_Required work_:
Exactly as given, restate each record that follows.

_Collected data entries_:
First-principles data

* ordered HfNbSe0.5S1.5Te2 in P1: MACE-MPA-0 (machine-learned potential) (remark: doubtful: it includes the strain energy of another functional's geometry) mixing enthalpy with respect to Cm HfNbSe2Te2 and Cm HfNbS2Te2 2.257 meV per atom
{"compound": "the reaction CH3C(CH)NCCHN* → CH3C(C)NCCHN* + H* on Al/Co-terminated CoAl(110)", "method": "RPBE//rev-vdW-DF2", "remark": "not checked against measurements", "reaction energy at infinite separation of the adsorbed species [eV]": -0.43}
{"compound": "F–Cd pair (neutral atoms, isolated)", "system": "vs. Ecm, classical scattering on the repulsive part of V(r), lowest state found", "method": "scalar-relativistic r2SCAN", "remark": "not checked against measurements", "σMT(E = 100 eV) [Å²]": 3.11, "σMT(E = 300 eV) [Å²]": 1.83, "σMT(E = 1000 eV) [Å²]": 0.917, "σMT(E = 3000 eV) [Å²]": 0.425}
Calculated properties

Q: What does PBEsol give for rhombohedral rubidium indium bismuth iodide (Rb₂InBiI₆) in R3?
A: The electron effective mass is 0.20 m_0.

_Task output_:
First-principles data

* ordered HfNbSe0.5S1.5Te2 in P1: MACE-MPA-0 (machine-learned potential) (remark: doubtful: it includes the strain energy of another functional's geometry) mixing enthalpy with respect to Cm HfNbSe2Te2 and Cm HfNbS2Te2 2.257 meV per atom
{"compound": "the reaction CH3C(CH)NCCHN* → CH3C(C)NCCHN* + H* on Al/Co-terminated CoAl(110)", "method": "RPBE//rev-vdW-DF2", "remark": "not checked against measurements", "reaction energy at infinite separation of the adsorbed species [eV]": -0.43}
{"compound": "F–Cd pair (neutral atoms, isolated)", "system": "vs. Ecm, classical scattering on the repulsive part of V(r), lowest state found", "method": "scalar-relativistic r2SCAN", "remark": "not checked against measurements", "σMT(E = 100 eV) [Å²]": 3.11, "σMT(E = 300 eV) [Å²]": 1.83, "σMT(E = 1000 eV) [Å²]": 0.917, "σMT(E = 3000 eV) [Å²]": 0.425}
Calculated properties

Q: What does PBEsol give for rhombohedral rubidium indium bismuth iodide (Rb₂InBiI₆) in R3?
A: The electron effective mass is 0.20 m_0.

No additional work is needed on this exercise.